== Work instruction ==
Below are lines of data, and only some are wanted. Please repeat exactly those from the line that has "maximum atom-resolved spin moment: 0.122" through the line that has "maximum atom-resolved spin moment: 3.576".

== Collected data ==
--------------------------------------------------
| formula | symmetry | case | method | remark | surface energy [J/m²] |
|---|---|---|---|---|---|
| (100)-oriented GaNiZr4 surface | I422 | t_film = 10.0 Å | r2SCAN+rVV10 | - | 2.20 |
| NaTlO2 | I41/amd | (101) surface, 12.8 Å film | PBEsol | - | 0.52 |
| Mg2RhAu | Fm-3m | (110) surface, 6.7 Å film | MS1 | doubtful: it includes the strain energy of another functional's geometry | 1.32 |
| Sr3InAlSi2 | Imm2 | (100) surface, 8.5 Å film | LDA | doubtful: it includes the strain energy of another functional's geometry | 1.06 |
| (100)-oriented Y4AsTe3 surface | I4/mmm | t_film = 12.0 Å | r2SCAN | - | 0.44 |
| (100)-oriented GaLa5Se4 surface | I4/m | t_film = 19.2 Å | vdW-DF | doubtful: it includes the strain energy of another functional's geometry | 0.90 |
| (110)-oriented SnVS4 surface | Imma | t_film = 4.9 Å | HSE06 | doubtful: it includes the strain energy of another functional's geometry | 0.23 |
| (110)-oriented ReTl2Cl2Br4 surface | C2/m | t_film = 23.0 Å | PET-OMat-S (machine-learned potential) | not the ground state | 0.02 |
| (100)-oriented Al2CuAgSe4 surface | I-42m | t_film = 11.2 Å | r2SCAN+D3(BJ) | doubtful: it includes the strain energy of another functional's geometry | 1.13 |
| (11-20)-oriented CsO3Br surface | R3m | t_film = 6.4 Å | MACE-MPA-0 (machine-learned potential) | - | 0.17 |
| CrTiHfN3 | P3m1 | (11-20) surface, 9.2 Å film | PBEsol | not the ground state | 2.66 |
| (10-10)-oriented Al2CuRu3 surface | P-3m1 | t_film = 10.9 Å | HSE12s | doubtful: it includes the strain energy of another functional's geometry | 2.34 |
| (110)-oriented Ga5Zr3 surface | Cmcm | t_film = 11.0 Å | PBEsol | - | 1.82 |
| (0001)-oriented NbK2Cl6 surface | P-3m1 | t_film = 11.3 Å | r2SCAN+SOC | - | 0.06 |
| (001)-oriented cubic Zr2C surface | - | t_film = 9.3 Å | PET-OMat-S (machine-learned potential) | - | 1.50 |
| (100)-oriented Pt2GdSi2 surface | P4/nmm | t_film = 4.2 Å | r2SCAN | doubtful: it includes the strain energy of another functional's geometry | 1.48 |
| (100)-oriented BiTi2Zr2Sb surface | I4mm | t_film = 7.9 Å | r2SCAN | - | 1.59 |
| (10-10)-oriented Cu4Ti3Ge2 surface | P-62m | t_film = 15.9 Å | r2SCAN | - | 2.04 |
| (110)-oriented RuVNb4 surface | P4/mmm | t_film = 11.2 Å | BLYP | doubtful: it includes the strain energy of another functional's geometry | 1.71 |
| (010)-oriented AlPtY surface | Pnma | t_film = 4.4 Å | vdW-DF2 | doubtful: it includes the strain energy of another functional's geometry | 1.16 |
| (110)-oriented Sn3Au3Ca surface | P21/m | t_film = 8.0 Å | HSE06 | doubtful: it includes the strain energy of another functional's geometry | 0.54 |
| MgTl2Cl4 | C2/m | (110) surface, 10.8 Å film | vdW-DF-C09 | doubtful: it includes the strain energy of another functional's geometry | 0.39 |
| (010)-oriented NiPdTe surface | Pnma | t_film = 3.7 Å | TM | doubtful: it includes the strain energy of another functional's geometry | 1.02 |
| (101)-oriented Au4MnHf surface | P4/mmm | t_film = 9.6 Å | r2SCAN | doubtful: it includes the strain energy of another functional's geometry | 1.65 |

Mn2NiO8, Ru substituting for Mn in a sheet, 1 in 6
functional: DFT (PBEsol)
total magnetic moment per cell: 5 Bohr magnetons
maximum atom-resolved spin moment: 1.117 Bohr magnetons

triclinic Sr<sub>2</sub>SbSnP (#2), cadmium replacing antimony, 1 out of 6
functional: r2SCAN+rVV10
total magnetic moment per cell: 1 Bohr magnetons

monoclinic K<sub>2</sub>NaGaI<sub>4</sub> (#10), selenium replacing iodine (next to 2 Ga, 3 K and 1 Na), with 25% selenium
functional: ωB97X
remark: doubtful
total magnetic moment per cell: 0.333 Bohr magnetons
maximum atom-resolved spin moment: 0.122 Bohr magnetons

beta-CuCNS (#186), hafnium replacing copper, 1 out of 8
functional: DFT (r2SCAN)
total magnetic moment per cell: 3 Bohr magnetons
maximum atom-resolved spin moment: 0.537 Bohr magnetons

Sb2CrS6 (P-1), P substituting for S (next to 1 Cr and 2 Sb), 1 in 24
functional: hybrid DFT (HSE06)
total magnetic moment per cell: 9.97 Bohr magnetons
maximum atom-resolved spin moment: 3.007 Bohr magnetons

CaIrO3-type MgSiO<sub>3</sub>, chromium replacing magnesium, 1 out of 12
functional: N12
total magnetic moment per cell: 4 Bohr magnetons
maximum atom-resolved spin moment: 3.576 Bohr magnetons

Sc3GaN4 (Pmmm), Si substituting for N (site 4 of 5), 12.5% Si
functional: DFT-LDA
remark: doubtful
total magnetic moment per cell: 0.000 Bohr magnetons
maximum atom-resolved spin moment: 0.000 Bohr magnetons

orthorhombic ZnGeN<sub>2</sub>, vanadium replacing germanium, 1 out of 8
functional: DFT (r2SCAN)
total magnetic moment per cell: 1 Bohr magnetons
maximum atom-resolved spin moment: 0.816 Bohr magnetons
--------------------------------------------------
== Output ==
maximum atom-resolved spin moment: 0.122 Bohr magnetons

beta-CuCNS (#186), hafnium replacing copper, 1 out of 8
functional: DFT (r2SCAN)
total magnetic moment per cell: 3 Bohr magnetons
maximum atom-resolved spin moment: 0.537 Bohr magnetons

Sb2CrS6 (P-1), P substituting for S (next to 1 Cr and 2 Sb), 1 in 24
functional: hybrid DFT (HSE06)
total magnetic moment per cell: 9.97 Bohr magnetons
maximum atom-resolved spin moment: 3.007 Bohr magnetons

CaIrO3-type MgSiO<sub>3</sub>, chromium replacing magnesium, 1 out of 12
functional: N12
total magnetic moment per cell: 4 Bohr magnetons
maximum atom-resolved spin moment: 3.576 Bohr magnetons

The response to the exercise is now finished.